▶ **What to produce**
Copy every line of the data in which the word "that" occurs.

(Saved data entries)

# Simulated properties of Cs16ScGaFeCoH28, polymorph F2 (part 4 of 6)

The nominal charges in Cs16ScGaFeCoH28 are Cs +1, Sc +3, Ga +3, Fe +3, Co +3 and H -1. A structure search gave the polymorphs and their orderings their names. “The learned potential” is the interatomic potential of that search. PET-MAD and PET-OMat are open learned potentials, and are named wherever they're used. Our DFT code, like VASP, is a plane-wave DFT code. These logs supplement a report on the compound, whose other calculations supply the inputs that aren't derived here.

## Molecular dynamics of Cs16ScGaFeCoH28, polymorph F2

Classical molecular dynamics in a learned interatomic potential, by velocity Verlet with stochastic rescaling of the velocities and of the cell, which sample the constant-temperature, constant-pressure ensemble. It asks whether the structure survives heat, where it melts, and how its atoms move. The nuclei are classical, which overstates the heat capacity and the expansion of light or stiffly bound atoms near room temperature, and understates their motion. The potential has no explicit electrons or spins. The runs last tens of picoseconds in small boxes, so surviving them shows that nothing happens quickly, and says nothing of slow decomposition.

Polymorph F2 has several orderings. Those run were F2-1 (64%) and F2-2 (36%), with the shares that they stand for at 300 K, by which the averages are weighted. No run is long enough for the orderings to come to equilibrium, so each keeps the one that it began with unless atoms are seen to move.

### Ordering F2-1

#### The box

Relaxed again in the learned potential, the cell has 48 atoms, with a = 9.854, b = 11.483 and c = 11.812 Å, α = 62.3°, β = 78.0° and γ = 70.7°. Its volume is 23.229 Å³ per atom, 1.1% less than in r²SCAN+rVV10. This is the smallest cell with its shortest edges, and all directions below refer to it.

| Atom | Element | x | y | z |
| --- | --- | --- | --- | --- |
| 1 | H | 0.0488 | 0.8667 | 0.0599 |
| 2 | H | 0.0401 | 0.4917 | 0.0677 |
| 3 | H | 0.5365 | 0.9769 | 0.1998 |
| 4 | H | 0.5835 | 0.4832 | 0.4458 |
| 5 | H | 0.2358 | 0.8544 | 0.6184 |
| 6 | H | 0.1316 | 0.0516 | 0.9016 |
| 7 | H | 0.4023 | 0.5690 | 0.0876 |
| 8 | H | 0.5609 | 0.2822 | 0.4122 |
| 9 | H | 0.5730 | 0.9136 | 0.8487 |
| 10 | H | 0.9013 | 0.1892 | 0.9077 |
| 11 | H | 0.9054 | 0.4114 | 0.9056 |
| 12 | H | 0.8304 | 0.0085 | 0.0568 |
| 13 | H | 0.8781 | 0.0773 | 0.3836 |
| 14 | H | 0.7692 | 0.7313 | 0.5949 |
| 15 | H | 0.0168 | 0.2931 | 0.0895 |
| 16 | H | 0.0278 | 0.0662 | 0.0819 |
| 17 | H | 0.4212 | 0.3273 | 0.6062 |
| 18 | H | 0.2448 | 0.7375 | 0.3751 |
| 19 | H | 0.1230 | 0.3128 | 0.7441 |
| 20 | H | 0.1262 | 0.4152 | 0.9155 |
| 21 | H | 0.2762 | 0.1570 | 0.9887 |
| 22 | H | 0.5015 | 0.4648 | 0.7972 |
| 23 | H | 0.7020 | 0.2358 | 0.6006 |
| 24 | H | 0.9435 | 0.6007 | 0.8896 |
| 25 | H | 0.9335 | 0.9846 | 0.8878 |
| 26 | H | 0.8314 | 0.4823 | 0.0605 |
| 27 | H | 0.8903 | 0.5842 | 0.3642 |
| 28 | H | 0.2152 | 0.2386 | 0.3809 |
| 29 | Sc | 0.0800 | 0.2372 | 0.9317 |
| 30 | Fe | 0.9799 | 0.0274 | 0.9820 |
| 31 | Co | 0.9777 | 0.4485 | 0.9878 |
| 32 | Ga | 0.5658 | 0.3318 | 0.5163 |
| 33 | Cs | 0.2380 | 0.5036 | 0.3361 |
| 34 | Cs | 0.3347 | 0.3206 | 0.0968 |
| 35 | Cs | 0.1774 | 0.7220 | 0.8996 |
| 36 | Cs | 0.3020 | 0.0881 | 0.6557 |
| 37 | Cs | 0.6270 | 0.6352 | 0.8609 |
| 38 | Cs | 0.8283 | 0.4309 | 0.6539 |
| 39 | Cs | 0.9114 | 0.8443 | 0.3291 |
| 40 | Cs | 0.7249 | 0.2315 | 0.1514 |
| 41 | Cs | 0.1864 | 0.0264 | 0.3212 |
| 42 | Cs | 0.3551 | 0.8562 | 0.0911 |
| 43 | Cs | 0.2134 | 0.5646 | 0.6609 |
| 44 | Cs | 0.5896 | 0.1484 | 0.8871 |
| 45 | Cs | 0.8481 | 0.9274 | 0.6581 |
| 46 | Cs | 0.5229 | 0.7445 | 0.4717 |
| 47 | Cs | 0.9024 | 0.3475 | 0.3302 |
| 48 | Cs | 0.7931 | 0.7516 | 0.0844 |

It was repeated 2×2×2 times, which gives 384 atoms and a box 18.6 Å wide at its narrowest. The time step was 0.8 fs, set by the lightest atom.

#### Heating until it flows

▶ **Response below**
The nominal charges in Cs16ScGaFeCoH28 are Cs +1, Sc +3, Ga +3, Fe +3, Co +3 and H -1. A structure search gave the polymorphs and their orderings their names. “The learned potential” is the interatomic potential of that search. PET-MAD and PET-OMat are open learned potentials, and are named wherever they're used. Our DFT code, like VASP, is a plane-wave DFT code. These logs supplement a report on the compound, whose other calculations supply the inputs that aren't derived here.
Classical molecular dynamics in a learned interatomic potential, by velocity Verlet with stochastic rescaling of the velocities and of the cell, which sample the constant-temperature, constant-pressure ensemble. It asks whether the structure survives heat, where it melts, and how its atoms move. The nuclei are classical, which overstates the heat capacity and the expansion of light or stiffly bound atoms near room temperature, and understates their motion. The potential has no explicit electrons or spins. The runs last tens of picoseconds in small boxes, so surviving them shows that nothing happens quickly, and says nothing of slow decomposition.
Polymorph F2 has several orderings. Those run were F2-1 (64%) and F2-2 (36%), with the shares that they stand for at 300 K, by which the averages are weighted. No run is long enough for the orderings to come to equilibrium, so each keeps the one that it began with unless atoms are seen to move.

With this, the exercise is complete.